What the task asks:
Start with the first line of the records below. Output each line exactly, ending with the one that contains "Na2Si3Pt3O10 is 980, 12.66".

Stored items:

Properties predicted by machine learning for materials that may not exist

Task: estimate the ML-r2SCAN+rVV10 result for the (021) surface of Sb2TeS5 (Cmcm).
Answer: γ_surf 0.17 J m⁻²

Estimates, from a fitted model

# ML-estimated highest zone-centre phonon frequency [cm⁻¹]; ML-estimated average volume per atom [Å³ per atom]
TlCu(PSe3)2 (P2/c, no. 13) is 450, 25.0
Ca2CuWO6 (I4/m, no. 87) is 870, 11.62
Na2Si3Pt3O10 is 980, 12.66
Na2CsBS3 (Pnma, no. 62) is 1000, 25.4
DyNaSe2 is 190, 25.5
NaTeOCl3 is 650, 24.6
KZn4Al3O9 is 810, 12.47
LuGa2 is 240, 19.67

triclinic CuCd3RbCs3O6 (P1, triclinic)
functional: ML-r2SCAN meta-GGA
bulk modulus: 35 GPa

PTeSe glass (atomic ratio P:Te:Se = 12:10:78)
functional: ML-r2SCAN+rVV10
remark: a learned potential made the glass
density ρ: 4.2 g/cc

monoclinic Ga5AuSe8 (C2, monoclinic)
functional: ML-r2SCAN+rVV10
electron effective mass m*: 0.13 mₑ

orthorhombic Y2SeS2 (Immm, orthorhombic)
functional: ML-r2SCAN+rVV10
electron effective mass m*: 0.5 mₑ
{"formula": "Cu2Ag2Pd3Au2", "sg": "I4mm", "xc": "ML-DFT (r2SCAN)", "plasma frequency [eV]": 6.1}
- KCdP [P4/nmm, No. 129], native P interstitial: ML-HSE06 (remark: further charges may be stable) donor ionization energy (+/0) 0.67 eV
- cubic CsK$_2$Sb, Sb vacancy: ML-HSE06 (remark: further charges may be stable) donor ionization energy (+/0) 0.08 eV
Learned estimates of DFT results for real and hypothetical materials (not simulated directly).

CdKGeAs2 [P-1] by ML-r2SCAN+rVV10 (remark: without LO-TO splitting) => highest phonon wavenumber at q = 0 (without LO–TO splitting) 282 cm^-1
La2Ir2Si [C2/c] by ML-r2SCAN meta-GGA => free-carrier plasma frequency 2.52 eV
CuRbCl2 [R-3m] by ML-r2SCAN+rVV10 => heat of formation -1.40 eV/atom
InZnMn4C2 [P-6m2] by ML-r2SCAN, from the Fermi surface => ⟨ωp⟩ 2.39 eV
Al2CBr2 [P-3m1] by ML-r2SCAN+rVV10 => effective mass of holes 1.39 m_0
Bi [R-3m], isolated In impurity by ML-r2SCAN+rVV10 => ΔH_sol (elemental solute reference) 0.29 eV
CuAlSi2N4 [I-4], (102) surface, from the bulk band edges by ML-r2SCAN meta-GGA => ionisation energy 5.50 eV
MnZnCaF6 [P-31c] by ML-r2SCAN+U => estimated band gap 4.01 eV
Q: What does ML-r2SCAN+rVV10 give for Zn(0001) on a Pd2Si(10−11) substrate (remark: this method failed a lab check)?
A: The W_sep is 1.92 J/m^2.

Task: estimate the ML-r2SCAN+rVV10 result for Cr(110) on a Zr-terminated Zr2SnC(0001) substrate (remark: this method failed a lab check).
Answer: W_sep 4.09 J/m^2

Task: estimate the ML-r2SCAN+rVV10 result for Ir(111) on a TiSi-terminated Ti5Si3(0001) substrate (remark: this method failed a lab check).
Answer: W_sep 5.00 J/m^2

Task: estimate the ML-r2SCAN+rVV10 result for In(101) on a V-terminated SrVO3(001) substrate (remark: this method failed a lab check).
Answer: W_sep 0.81 J/m^2

Task: estimate the ML-r2SCAN+rVV10 result for Rh(111) on a B-terminated NbB2(0001) substrate (remark: this method failed a lab check).
Answer: W_sep 4.72 J/m^2

Task: estimate the ML-r2SCAN+rVV10 result for Pb(111) on a MoSi2(101) substrate (remark: this method failed a lab check).
Answer: W_sep 1.46 J/m^2

Task: estimate the ML-r2SCAN+rVV10 result for Cu3Au(111) on a MoN(10−11) substrate (remark: this method failed a lab check).
Answer: W_sep 2.71 J/m^2

Q: What does ML-r2SCAN+rVV10 give for Y(0001) on Ti5Si3(10−10) (Mn5Si3 structure) (remark: this method failed a lab check)?
A: The W_sep is 3.01 J/m^2.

# A fitted model's guesses for possibly hypothetical materials (not simulated directly)

ML-r²SCAN with HSE06's shift predicts that amorphous Zn59Y41 oxide (remark: a learned potential made the glass; this method failed a lab check) has a predicted Tauc optical gap of 3.36 eV. ML-r²SCAN with HSE06's shift gives amorphous Si63Fe37 oxynitride with 10% N (remark: a learned potential made the glass; this method failed a lab check) a predicted Tauc optical gap of 4.44 eV. ML-r²SCAN with HSE06's shift gives a-Al–Lu–O–N (32.1 at.% Al, 10.7 at.% Lu, 43.5 at.% O and 13.7 at.% N) (remark: a learned potential made the glass; this method failed a lab check) a predicted Tauc optical gap of 4.53 eV. ML-r²SCAN with HSE06's shift predicts that a-Al–Sn–In–O (19.9 at.% Al, 12 at.% Sn, 5.6 at.% In and 62.4 at.% O) (remark: a learned potential made the glass; this method failed a lab check) has a predicted Tauc optical gap of 3.23 eV. ML-r²SCAN with HSE06's shift predicts that a-Al–Sr–Si–Zr–O (20.8 at.% Al, 7.5 at.% Sr, 5.5 at.% Si, 5.5 at.% Zr and 60.7 at.% O) (remark: a learned potential made the glass; this method failed a lab check) has a predicted Tauc optical gap of 5.74 eV. ML-r²SCAN with HSE06's shift predicts that amorphous Zr68Ca19Ta13 oxide (remark: a learned potential made the glass; this method failed a lab check) has a predicted Tauc optical gap of 5.08 eV. ML-r²SCAN with HSE06's shift predicts that amorphous Se43Sb29S28 (remark: a learned potential made the glass; this method failed a lab check) has a predicted Tauc optical gap of 1.40 eV. ML-r²SCAN with HSE06's shift predicts that amorphous Mg49Fe38Ge13 oxide (remark: a learned potential made the glass; this method failed a lab check) has a predicted Tauc optical gap of 4.10 eV. ML-r²SCAN with HSE06's shift gives amorphous Mg54Al27C19 oxide (remark: a learned potential made the glass; this method failed a lab check) a predicted Tauc optical gap of 5.21 eV. ML-r²SCAN with HSE06's shift predicts that a-B–Hf–O (29.4 at.% B, 8.8 at.% Hf and 61.8 at.% O) (remark: a learned potential made the glass; this method failed a lab check) has a predicted Tauc optical gap of 6.45 eV. ML-r²SCAN with HSE06's shift gives amorphous As25In40P15Te20 (remark: a learned potential made the glass; this method failed a lab check) a predicted Tauc optical gap of 0.62 eV. ML-r²SCAN with HSE06's shift predicts that a-Si–Hf–O–N (33.3 at.% Si, 2.1 at.% Hf, 52.3 at.% O and 12.3 at.% N) (remark: a learned potential made the glass; this method failed a lab check) has a predicted Tauc optical gap of 5.25 eV.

# Output of a DFT surrogate for materials that may not exist

Crystal	Method	n-type Schottky barrier [eV]
niobium (110) coating on Ca-terminated calcium titanate (010)	ML-r2SCAN+rVV10 with HSE06 band edges	0.20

monolayer GeS on Cd(0001) | ML-r2SCAN+rVV10 | unrelaxed interfacial cleavage energy 0.50 J/m²
monolayer WSe2 on TiSe2 | ML-r2SCAN+rVV10 | unrelaxed interfacial cleavage energy 0.29 J/m²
Estimates, from a fitted model

# ML-estimated refraction index; ML-estimated shear modulus [gigapascals]; ML-estimated melting point [K]
NaBaF3, 1.46, 31, 1278
ZnCaPHO5, 1.70, 45, 1296
Al2Sr3Ge3O12, 1.78, 80, 1891
GaSrBO3F2, 1.64, 43, 1378
Al4BaO7, 1.67, 53, 2190
WCuF6 (#2), 1.69, 14, 690
Ca0.97Fe0.03O, 1.84, 77, 2646
TiK3F6, 1.39, 17, 1086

ML-r²SCAN+rVV10 with HSE06 band edges predicts that Sb(0001)/BaO-terminated BaSnO3(001) (cubic perovskite structure) has an electron barrier height of 0.62 eV.
ML-r²SCAN+U+rVV10 gives MnThBr6 in P-31c (remark: without LO-TO splitting) an ω_max(Γ) of 214 cm^-1.
ML-DFT-PBEsol predicts that the (021) surface of Ho2Ga in Cmcm has a surface energy of 1.21 J/m2.
ML-DFT (r2SCAN) gives La2FeTe4 in No. 6 an intraband plasma frequency of 0.80 eV.
ML-DFT (r2SCAN) gives MgTa2N4 in No. 186 an effective mass of electrons of 0.66 m0.
ML-RPBE gives NaY6Zr2N9 (11-20) in No. 160 a ΔE_CO* (RPBE) of -1.70 eV.
ML-HSE06 with spin–orbit coupling gives the In0.375Ga0.625As0.25Sb0.75/GaSb heterojunction on a (110) GaSb substrate (remark: this method failed a lab check) a conduction band discontinuity ΔEc (positive if higher in GaSb) of 0.36 eV.
ML-DFT (r2SCAN) gives La4SbO3TeF in P2 a heat of formation of -3.17 eV/atom.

Output of a DFT surrogate for possibly hypothetical materials (not simulated directly):

| Crystal | Symmetry | Method | Result |
|---|---|---|---|
| YAsO4 | I41/amd | ML-r2SCAN | high-frequency dielectric constant ε∞ (r2SCAN) 3.33 |
| Lu2(CN2)3 | Ccce | ML-HSE06 | optical permittivity ε_opt 3.75 |
| MnP₂ScSe₆ | P3̄1c | ML-r2SCAN and r2SCAN+rVV10 | optical permittivity ε_opt 7.54 |
| FeO₇P₂Sr | P2₁/c | ML-HSE06 | optical permittivity ε_opt 2.74 |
ML-r2SCAN meta-GGA predicts that ordered K0.75Na0.25BaSr3As3O12 (101) (C2/c) (from the bulk band edges) has an ionization energy of 6.0 eV.

ML-r2SCAN meta-GGA predicts that LiSi2BO6 (10-1) (P2_1) (from the bulk band edges) has an ionization energy of 8.3 eV.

an ML model of a dielectric-dependent hybrid with spin–orbit coupling predicts that the KSb$_{0.75}$Ta$_{0.25}$O$_{3}$/CaGe$_{0.5}$Sn$_{0.5}$O$_{3}$ interface grown on PrScO$_{3}$(001) (remark: this method failed a lab check) has a VBO (KTa$_{0.25}$Sb$_{0.75}$O$_{3}$ − CaSn$_{0.5}$Ge$_{0.5}$O$_{3}$) of 0.04 eV.
ML-r²SCAN+rVV10 predicts that WSi$_{2}$N$_{4}$ monolayer/Td-MoTe$_{2}$ has a work of separation without relaxation of 0.27 J/m2.
ML-r²SCAN+rVV10 with HSE06 band edges gives Bi$_{2}$Te$_{3}$(0001) [R-3m] deposited on GdGaO$_{3}$(001) [Pnma] (remark: 4f levels left out) a VBO (Bi$_{2}$Te$_{3}$ − GdGaO$_{3}$) of 1.84 eV.
ML-r²SCAN with HSE06 band edges predicts that substitutional N on the O site in Ca$_{6}$ZrO$_{8}$ [Fm-3m, no. 225] (remark: further charges may be stable) has an acceptor ionization energy (0/1−) of 2.40 eV.
ML-HSE06 with spin–orbit coupling gives the Mg$_{0.25}$Zn$_{0.75}$Se/Ga$_{0.25}$In$_{0.75}$As interface grown on GaP(001) (remark: this method failed a lab check) a CBO (In$_{0.75}$Ga$_{0.25}$As − Zn$_{0.75}$Mg$_{0.25}$Se) of -0.67 eV.
ML-HSE06 predicts that substitutional Li on the Ca site in NaCaB$_{5}$O$_{9}$ [P2$_{1}$/c, no. 14] (remark: further charges may be stable) has an acceptor ionization energy (0/1−) of 1.03 eV.
ML-r²SCAN+rVV10 predicts that amorphous P48Se38S14 (remark: a learned potential made the glass) has an E of 15.5 GPa.
ML-r2SCAN gives Ca$_{6}$CoZn$_{2}$ [P-62m, no. 189] a heat of formation of -0.01 eV atom⁻¹.
ML-HSE06 gives the K$_{7}$TaAs$_{4}$(001) surface [Pmn2$_{1}$, no. 31] (from the bulk band edges) an ionization energy of 2.43 eV.
ML-r²SCAN+rVV10 predicts that ordered Al$_{0.75}$In$_{5.25}$Bi$_{2}$Ir [P-4m2, no. 115] has a heat of formation of -0.09 eV atom⁻¹.
ML-r²SCAN+rVV10 gives amorphous In35Al24Zn21Sn20 oxide (remark: a learned potential made the glass) an E of 116 GPa.
ML-r2SCAN predicts that Ga$_{4}$NbO$_{8}$ [C2/m, no. 12] has an electron effective mass m* of 3.1 m₀.
ML-r2SCAN predicts that CaFe2Te2 [C2/c] has a heat of formation of -0.54 eV atom⁻¹.
ML-r2SCAN gives the AgB$_{4}$O$_{6}$H(001) surface [C2, no. 5] (from the bulk band edges) an ionization energy of 5.76 eV.
ML-RPBE gives the (02-21) surface of ZrTi6In4 [R-3m] a H adsorption energy (RPBE) of -1.07 eV.
ML-r2SCAN gives NaPt$_{5}$Be$_{4}$ [Pmmm, no. 47] a bulk modulus K of 151 GPa.
ML-r²SCAN+rVV10 gives Fr4YInSb2Cl15 [P-1, #2] a hole effective mass m$_{h}$* of 2.92 m₀.
ML-r2SCAN gives CaZn2F6 [P-31m] an electron effective mass m* of 0.54 m₀.
ML-r2SCAN predicts that PtCoO2 on Ge(001) has a γ$_{int}$ of -1.77 J/m2.
ML-r2SCAN predicts that the Be$_{3}$Al$_{21}$Ga$_{26}$As$_{27}$Pt(110) surface [F-43m, no. 216] has a work function Φ of 4.63 eV.
ML-DD-RSH-CAM with spin-orbit coupling predicts that BaSr$_{9}$LaNb$_{4}$BiO$_{24}$ [P2$_{1}$/c, no. 14] has a predicted band gap of 5.01 eV.
ML-HSE06 predicts that Na$_{15}$Mg$_{4}$In$_{7}$Sn$_{4}$O$_{30}$ [C2, no. 5] has a predicted band gap of 4.02 eV.
ML-r2SCAN predicts that the Ni$_{3}$Cu$_{4}$Ge$_{2}$(11-21) surface [P-62m, no. 189] has a work function Φ of 4.79 eV.
ML-r²SCAN+rVV10 with HSE06 band edges predicts that the RhSi(110) [P2$_{1}$3]/MgNb$_{2}$O$_{6}$(100) [Pbcn] interface (remark: this method failed a lab check) has an n-type Schottky barrier of 1.49 eV.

Task: estimate the ML-DFT-r2SCAN result for Y2Rh4ZnSb3 (P-4m2, no. 115).
Answer: sunlight absorbed by an opaque piece 46.3 %

Q: What does ML-DFT-r2SCAN give for Ti3VGa2 (P-3m1)?
A: The sunlight absorbed by an opaque piece is 45.6 %.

- orthorhombic BaCdTe4Ti [Ama2]: ML-r²SCAN+rVV10 shear modulus G 10.8 GPa
- trigonal As2PdPtSb4Se5 [P-3m1]: ML-r²SCAN shear modulus G 26.6 GPa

Compound & Space group & Case & Functional & Unrelaxed formation energy [eV] \\
\hline
hexagonal Al23V4 & P63/mmc, hexagonal & neutral vacancy on the Al sublattice, Al-rich & ML-DFT-r2SCAN & 1.1 \\
orthorhombic As4Ca3Sc4 & Immm, orthorhombic & neutral vacancy on the As sublattice, As-rich & ML-DFT-r2SCAN & 4.4 \\
Fe3Si & Fm-3m & neutral Fe vacancy, Fe-rich & ML-DFT-r2SCAN & 1.1 \\
tetragonal AsBaCoF & P4/nmm, tetragonal & neutral vacancy on the Co sublattice, Co-rich & ML-DFT-r2SCAN & 1.0 \\
monoclinic Au3Ca2TlZn3 & Cm, monoclinic & neutral vacancy on the Tl sublattice, Tl-rich & ML-DFT-r2SCAN & 1.0 \\
triclinic Co4O9P12S27 & P-1, triclinic & neutral vacancy on the O sublattice, O-rich & ML-DFT-r2SCAN & 3.5 \\
tetragonal Ag2BeGeTe4 & I-4, tetragonal & neutral vacancy on the Ag sublattice, Ag-rich & ML-r2SCAN+rVV10 & 0.7 \\
monoclinic CuS8Ti4 & C2/m, monoclinic & neutral vacancy on the S sublattice, S-rich & ML-DFT-r2SCAN & 3.3 \\
tetragonal N4O3Sc2Si3 & P-421m, tetragonal & neutral vacancy on the N sublattice, N-rich & ML-DFT-r2SCAN & 5 \\
η-CMo6Ni6 & - & neutral vacancy on the Ni sublattice, Ni-rich & ML-DFT-r2SCAN & 2.0 \\
orthorhombic hafnium germanate (HfGeO4) & Cmmm, orthorhombic & neutral vacancy on the Ge sublattice, Ge-rich & ML-DFT-r2SCAN & 14 \\
rhombohedral Se3SnTe3Y8 & R-3m, rhombohedral & neutral vacancy on the Te sublattice, Te-rich & ML-r2SCAN+rVV10 & 4.2 \\
HfGe2Ga4 & I4/mmm & neutral Ga vacancy, Ga-rich & ML-DFT-r2SCAN & 0.7 \\
hexagonal BiSb3Zr5 & P63/mcm, hexagonal & neutral vacancy on the Zr sublattice, Zr-rich & ML-DFT-r2SCAN & 1.1 \\
orthorhombic Ba3Pd & Cmcm, orthorhombic & neutral vacancy on the Pd sublattice, Pd-rich & ML-DFT-r2SCAN & 1.4 \\
TiNiSi-type NbOsSi & - & neutral vacancy on the Nb sublattice, Nb-rich & ML-DFT-r2SCAN & 3.3 \\
tetragonal lanthanum oxide fluoride (LaOF) & P4/nmm, tetragonal & neutral vacancy on the F sublattice, F-rich & ML-DFT-r2SCAN & 7 \\
orthorhombic C4Ru3Ta & Cmmm, orthorhombic & neutral vacancy on the Ru sublattice, Ru-rich & ML-DFT-r2SCAN & 3.3 \\
tetragonal Cu4Nb5S4 & I4/m, tetragonal & neutral vacancy on the Cu sublattice, Cu-rich & ML-DFT-r2SCAN & 0.6 \\
CaAg5 & F-43m & neutral Ag vacancy, Ag-rich & ML-DFT-r2SCAN & 0.8 \\
cubic InIrRu4 & F-43m, cubic & neutral vacancy on the Ru sublattice, Ru-rich & ML-DFT-r2SCAN & 1.2 \\
tetragonal tellurium(IV) oxide (TeO2) & P41212, tetragonal & neutral vacancy on the Te sublattice, Te-rich & ML-DFT-r2SCAN & 9 \\
cubic Cu4Ge3Mg2Mn3Nb3 & P4132, cubic & neutral vacancy on the Nb sublattice, Nb-rich & ML-DFT-r2SCAN & 2.1 \\
rhombohedral yttrium(III) selenate (Y2(SeO4)3) & R-3, rhombohedral & neutral vacancy on the Se sublattice, Se-rich & ML-DFT-r2SCAN & 13 \\
trigonal iridium(IV) selenide (IrSe2) & P-3m1, trigonal & neutral vacancy on the Se sublattice, Se-rich & ML-r2SCAN+rVV10 & 2.4 \\
monoclinic Cu2O14Sr9Zn4 & C2/m, monoclinic & neutral vacancy on the Sr sublattice, Sr-rich & ML-DFT-r2SCAN & 8 \\
rhombohedral Fe8Ga & R-3, rhombohedral & neutral vacancy on the Ga sublattice, Ga-rich & ML-DFT-r2SCAN & 3.0 \\
orthorhombic Co2CuMoSi & Pnma, orthorhombic & neutral vacancy on the Cu sublattice, Cu-rich & ML-DFT-r2SCAN & 1.2 \\
triclinic As2RhScSi2 & P1, triclinic & neutral vacancy on the As sublattice, As-rich & ML-DFT-r2SCAN & 3.0 \\
monoclinic FO4PaV & C2/m, monoclinic & neutral vacancy on the F sublattice, F-rich & ML-DFT-r2SCAN & 6 \\
cubic Co2GaW & Fm-3m, cubic & neutral vacancy on the Ga sublattice, Ga-rich & ML-DFT-r2SCAN & 2.9 \\
cubic AlNY3 & Pm-3m, cubic & neutral vacancy on the Al sublattice, Al-rich & ML-r2SCAN+rVV10 & 3.9 \\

# Predictions of a model fitted to DFT for known or invented materials (not first-principles results)

[ML-r²SCAN+rVV10] PbSn2Cd3S6 (#2): Poisson ratio = 0.300
[ML-r2SCAN] Ni12Pd7Ba2 (#174): volume = 15.0 Å³/atom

crystal & method & remark & mean bond length [Å] \\
\hline
55Lu2O3-24.8TiO2-20.2ZrO2 glass (mol%) & ML-r2SCAN+rVV10 & a learned potential made the glass & 2.181 \\
Sb24As34S42 glass & ML-r2SCAN+rVV10 & a learned potential made the glass & 2.471 \\
glassy Al50Cu46Nb4 & ML-r2SCAN meta-GGA & a learned potential made the glass & 2.662 \\
amorphous Si68N25Y7 oxynitride with 20% N & ML-r2SCAN+rVV10 & a learned potential made the glass & 1.750 \\
amorphous Ge48As18Te21Se13 & ML-r2SCAN+rVV10 & a learned potential made the glass & 2.551 \\
Zr4Se52S44 glass & ML-r2SCAN+rVV10 & a learned potential made the glass & 2.271 \\
amorphous Al70Si18P12 oxide & ML-r2SCAN+rVV10 & a learned potential made the glass & 1.740 \\
44.4Ta2O5-40.7Al2O3-14.8ZrO2 glass (mol%) & ML-r2SCAN+rVV10 & a learned potential made the glass & 1.920 \\
Si0.83B0.17O0.288N1.084 glass & ML-r2SCAN+rVV10 & a learned potential made the glass & 1.682 \\
Ge37Si16Se47 glass & ML-r2SCAN+rVV10 & a learned potential made the glass & 2.422 \\
63HfO2·16TeO2·11SiO2·10ZrO2 glass & ML-r2SCAN+rVV10 & a learned potential made the glass & 2.054 \\
Sb47Te8S35Se10 glass & ML-r2SCAN+rVV10 & a learned potential made the glass & 2.634 \\
amorphous Si48Sr39Al13 oxide & ML-r2SCAN+rVV10 & a learned potential made the glass & 2.145 \\
72.5TiO2-16.6HfO2-7.3SiO2-3.6Y2O3 glass (mol%) & ML-r2SCAN+rVV10 & a learned potential made the glass & 1.989 \\
B16C55H29 glass (density 2.886 g/cm³) & ML-r2SCAN+rVV10 & a learned potential made the glass & 1.555 \\
amorphous Sn49Mo27Zn16Ga8 oxide & ML-r2SCAN+rVV10 & a learned potential made the glass & 1.994 \\
amorphous Al60B35Se5 oxide & ML-r2SCAN+rVV10 & a learned potential made the glass & 1.694 \\
amorphous As42Si19Ge6Se33 & ML-r2SCAN+rVV10 & a learned potential made the glass & 2.403 \\
B0.5La0.34Bi0.16O1.11N0.26 glass & ML-r2SCAN+rVV10 & a learned potential made the glass & 2.149 \\
glassy W42Al23Ni22Mo13 & ML-r2SCAN meta-GGA & a learned potential made the glass & 2.756 \\
amorphous Al40Si36Y24 oxynitride with 13% N & ML-r2SCAN+rVV10 & a learned potential made the glass & 1.935 \\
Ag54As15S24Te7 glass & ML-r2SCAN+rVV10 & a learned potential made the glass & 2.694 \\
amorphous Ge32As38Sb8Te22 & ML-r2SCAN+rVV10 & a learned potential made the glass & 2.581 \\
66SiO2-22BaO-4.7Al2O3-7.3ZrO2 glass (mol%) & ML-r2SCAN+rVV10 & a learned potential made the glass & 2.071 \\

Compound  Symmetry  Method  Predicted onset energy in excess of the band gap Eg [eV]
SrLa2F8  C2/m  ML-r²SCAN shifted to the HSE06 gap with spin–orbit coupling  0.117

ML-r2SCAN gives a-In$_{13.5}$W$_{10.6}$Sn$_{8}$O$_{67.9}$ (remark: a learned potential made the glass) a static relative permittivity ε$_{r}$ of 14.2.
ML-r²SCAN with HSE06's shift predicts that a-TaSiSbS (atomic ratio Ta:Si:Sb:S = 15:40:32:13) (remark: a learned potential made the glass; this method failed a lab check) has an estimated Tauc band gap of 0.96 eV.
ML-r²SCAN+rVV10 predicts that a-Hf$_{25.4}$Al$_{13.1}$O$_{43.7}$N$_{17.8}$ (remark: a learned potential made the glass) has a dens. of 8.07 g/cc.
ML-r2SCAN predicts that a neutral Mn vacancy in Mn2PbAs [P-3m1] (Mn-rich) has an energy of formation of 0.30 eV.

Output of the exercise:
Properties predicted by machine learning for materials that may not exist

Task: estimate the ML-r2SCAN+rVV10 result for the (021) surface of Sb2TeS5 (Cmcm).
Answer: γ_surf 0.17 J m⁻²

Estimates, from a fitted model

# ML-estimated highest zone-centre phonon frequency [cm⁻¹]; ML-estimated average volume per atom [Å³ per atom]
TlCu(PSe3)2 (P2/c, no. 13) is 450, 25.0
Ca2CuWO6 (I4/m, no. 87) is 870, 11.62
Na2Si3Pt3O10 is 980, 12.66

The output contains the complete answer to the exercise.